PROBLEM REQUIREMENTS:
Produce word for word the lines of the data below running from the one that has "the TiO2(112) [I41/amd]/As2Te3(001)" to the one that has "Within r2SCAN+rVV10 with HSE06 band edges, the", inclusive, and no others.

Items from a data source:
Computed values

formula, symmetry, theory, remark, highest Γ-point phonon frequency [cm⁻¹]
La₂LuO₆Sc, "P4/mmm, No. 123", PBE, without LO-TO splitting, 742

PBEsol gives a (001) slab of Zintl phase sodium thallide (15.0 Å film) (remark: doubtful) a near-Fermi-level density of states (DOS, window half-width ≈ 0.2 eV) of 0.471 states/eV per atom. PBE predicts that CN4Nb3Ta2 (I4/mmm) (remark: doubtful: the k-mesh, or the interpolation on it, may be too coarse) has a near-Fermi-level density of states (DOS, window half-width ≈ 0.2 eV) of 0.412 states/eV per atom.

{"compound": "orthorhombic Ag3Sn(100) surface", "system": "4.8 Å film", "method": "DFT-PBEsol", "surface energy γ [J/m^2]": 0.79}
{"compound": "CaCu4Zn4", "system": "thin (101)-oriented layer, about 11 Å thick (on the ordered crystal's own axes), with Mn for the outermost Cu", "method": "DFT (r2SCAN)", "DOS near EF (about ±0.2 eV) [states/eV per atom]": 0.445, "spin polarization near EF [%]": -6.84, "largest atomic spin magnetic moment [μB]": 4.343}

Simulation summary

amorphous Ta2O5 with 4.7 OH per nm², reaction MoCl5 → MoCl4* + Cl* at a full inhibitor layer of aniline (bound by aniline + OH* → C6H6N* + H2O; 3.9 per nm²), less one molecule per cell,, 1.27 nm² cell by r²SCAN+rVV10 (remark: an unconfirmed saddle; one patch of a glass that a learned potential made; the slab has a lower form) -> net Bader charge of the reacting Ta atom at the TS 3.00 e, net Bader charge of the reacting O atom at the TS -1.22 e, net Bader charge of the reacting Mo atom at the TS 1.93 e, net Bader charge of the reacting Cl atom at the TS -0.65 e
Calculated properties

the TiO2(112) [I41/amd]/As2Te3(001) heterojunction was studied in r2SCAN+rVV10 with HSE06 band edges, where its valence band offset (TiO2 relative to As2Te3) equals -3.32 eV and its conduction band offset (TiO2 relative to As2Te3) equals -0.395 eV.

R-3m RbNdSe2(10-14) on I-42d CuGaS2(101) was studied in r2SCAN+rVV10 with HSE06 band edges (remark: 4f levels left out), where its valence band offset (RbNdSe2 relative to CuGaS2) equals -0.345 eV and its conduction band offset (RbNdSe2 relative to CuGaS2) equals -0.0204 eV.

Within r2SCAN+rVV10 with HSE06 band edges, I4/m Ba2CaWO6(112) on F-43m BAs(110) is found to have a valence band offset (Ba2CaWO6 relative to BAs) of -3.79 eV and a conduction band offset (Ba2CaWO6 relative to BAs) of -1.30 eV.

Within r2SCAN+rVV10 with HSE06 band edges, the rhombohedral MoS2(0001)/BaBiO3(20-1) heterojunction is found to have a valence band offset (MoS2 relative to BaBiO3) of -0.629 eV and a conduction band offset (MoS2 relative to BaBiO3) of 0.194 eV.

* * *

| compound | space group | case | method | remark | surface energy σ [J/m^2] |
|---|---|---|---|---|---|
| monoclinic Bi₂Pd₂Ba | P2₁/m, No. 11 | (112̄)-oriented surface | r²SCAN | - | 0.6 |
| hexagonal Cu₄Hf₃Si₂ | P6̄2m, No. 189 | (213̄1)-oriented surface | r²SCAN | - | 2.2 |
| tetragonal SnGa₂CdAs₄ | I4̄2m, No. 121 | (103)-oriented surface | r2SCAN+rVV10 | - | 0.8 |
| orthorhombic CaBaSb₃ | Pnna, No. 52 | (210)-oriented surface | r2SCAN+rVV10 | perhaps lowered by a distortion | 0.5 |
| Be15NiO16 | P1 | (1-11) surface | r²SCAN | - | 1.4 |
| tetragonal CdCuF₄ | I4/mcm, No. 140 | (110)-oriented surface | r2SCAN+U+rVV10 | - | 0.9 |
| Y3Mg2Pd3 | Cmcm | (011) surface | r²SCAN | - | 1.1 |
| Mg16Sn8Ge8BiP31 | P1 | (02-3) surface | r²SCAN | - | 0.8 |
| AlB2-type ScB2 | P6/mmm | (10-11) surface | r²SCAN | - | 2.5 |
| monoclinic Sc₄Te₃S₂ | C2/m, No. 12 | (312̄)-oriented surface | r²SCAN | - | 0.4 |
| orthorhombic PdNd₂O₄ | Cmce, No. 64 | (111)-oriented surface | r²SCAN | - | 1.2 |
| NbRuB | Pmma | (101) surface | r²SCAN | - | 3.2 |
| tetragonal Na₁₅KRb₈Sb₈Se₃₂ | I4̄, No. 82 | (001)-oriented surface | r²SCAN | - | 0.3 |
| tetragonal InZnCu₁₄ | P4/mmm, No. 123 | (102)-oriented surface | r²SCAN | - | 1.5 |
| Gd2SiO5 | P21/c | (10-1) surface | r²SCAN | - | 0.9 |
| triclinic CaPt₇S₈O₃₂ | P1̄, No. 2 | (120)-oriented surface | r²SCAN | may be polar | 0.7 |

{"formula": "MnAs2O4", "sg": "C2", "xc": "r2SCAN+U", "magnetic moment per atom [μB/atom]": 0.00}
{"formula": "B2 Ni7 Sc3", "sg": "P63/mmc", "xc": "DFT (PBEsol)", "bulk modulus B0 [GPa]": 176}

---

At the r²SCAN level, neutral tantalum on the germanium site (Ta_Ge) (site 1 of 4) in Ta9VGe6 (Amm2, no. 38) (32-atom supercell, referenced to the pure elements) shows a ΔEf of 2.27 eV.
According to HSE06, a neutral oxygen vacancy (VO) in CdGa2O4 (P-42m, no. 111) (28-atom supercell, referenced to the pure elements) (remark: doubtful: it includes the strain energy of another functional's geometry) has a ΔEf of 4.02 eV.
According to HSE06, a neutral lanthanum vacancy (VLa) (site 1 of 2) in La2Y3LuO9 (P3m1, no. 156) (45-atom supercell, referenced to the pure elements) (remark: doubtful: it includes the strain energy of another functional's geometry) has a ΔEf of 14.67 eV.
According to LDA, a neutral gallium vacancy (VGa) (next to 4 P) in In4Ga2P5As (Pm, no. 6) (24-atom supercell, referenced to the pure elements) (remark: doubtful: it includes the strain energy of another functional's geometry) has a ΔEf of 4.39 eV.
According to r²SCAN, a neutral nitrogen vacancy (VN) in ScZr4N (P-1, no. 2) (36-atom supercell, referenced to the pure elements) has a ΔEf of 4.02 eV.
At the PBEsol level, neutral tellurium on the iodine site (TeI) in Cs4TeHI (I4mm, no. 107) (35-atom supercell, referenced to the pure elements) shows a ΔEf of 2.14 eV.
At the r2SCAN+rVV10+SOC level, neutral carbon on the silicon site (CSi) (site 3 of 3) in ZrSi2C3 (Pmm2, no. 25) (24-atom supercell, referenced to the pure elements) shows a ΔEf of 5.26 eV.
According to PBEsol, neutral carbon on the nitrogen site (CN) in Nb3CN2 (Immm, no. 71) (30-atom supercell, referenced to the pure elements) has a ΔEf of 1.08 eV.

RESULT:
the TiO2(112) [I41/amd]/As2Te3(001) heterojunction was studied in r2SCAN+rVV10 with HSE06 band edges, where its valence band offset (TiO2 relative to As2Te3) equals -3.32 eV and its conduction band offset (TiO2 relative to As2Te3) equals -0.395 eV.

R-3m RbNdSe2(10-14) on I-42d CuGaS2(101) was studied in r2SCAN+rVV10 with HSE06 band edges (remark: 4f levels left out), where its valence band offset (RbNdSe2 relative to CuGaS2) equals -0.345 eV and its conduction band offset (RbNdSe2 relative to CuGaS2) equals -0.0204 eV.

Within r2SCAN+rVV10 with HSE06 band edges, I4/m Ba2CaWO6(112) on F-43m BAs(110) is found to have a valence band offset (Ba2CaWO6 relative to BAs) of -3.79 eV and a conduction band offset (Ba2CaWO6 relative to BAs) of -1.30 eV.

Within r2SCAN+rVV10 with HSE06 band edges, the rhombohedral MoS2(0001)/BaBiO3(20-1) heterojunction is found to have a valence band offset (MoS2 relative to BaBiO3) of -0.629 eV and a conduction band offset (MoS2 relative to BaBiO3) of 0.194 eV.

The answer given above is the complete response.